:: What is needed ::
Return precisely the opening lines of the listing below, ending with the line that contains "According to GGA-PBE, Ru2CaBaO6".

:: Stored data ::

::::

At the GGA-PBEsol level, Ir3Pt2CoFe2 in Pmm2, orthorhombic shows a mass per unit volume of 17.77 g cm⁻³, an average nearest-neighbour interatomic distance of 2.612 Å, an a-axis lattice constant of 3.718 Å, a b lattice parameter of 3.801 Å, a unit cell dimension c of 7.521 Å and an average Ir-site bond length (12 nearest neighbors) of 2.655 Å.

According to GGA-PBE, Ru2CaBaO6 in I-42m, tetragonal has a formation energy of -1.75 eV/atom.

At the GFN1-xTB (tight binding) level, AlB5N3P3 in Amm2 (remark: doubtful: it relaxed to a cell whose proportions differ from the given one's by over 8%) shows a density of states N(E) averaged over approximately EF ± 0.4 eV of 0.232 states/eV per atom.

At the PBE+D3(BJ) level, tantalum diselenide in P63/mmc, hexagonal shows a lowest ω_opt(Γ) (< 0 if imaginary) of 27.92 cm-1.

::::

:: Exercise response ::
At the GGA-PBEsol level, Ir3Pt2CoFe2 in Pmm2, orthorhombic shows a mass per unit volume of 17.77 g cm⁻³, an average nearest-neighbour interatomic distance of 2.612 Å, an a-axis lattice constant of 3.718 Å, a b lattice parameter of 3.801 Å, a unit cell dimension c of 7.521 Å and an average Ir-site bond length (12 nearest neighbors) of 2.655 Å.

According to GGA-PBE, Ru2CaBaO6 in I-42m, tetragonal has a formation energy of -1.75 eV/atom.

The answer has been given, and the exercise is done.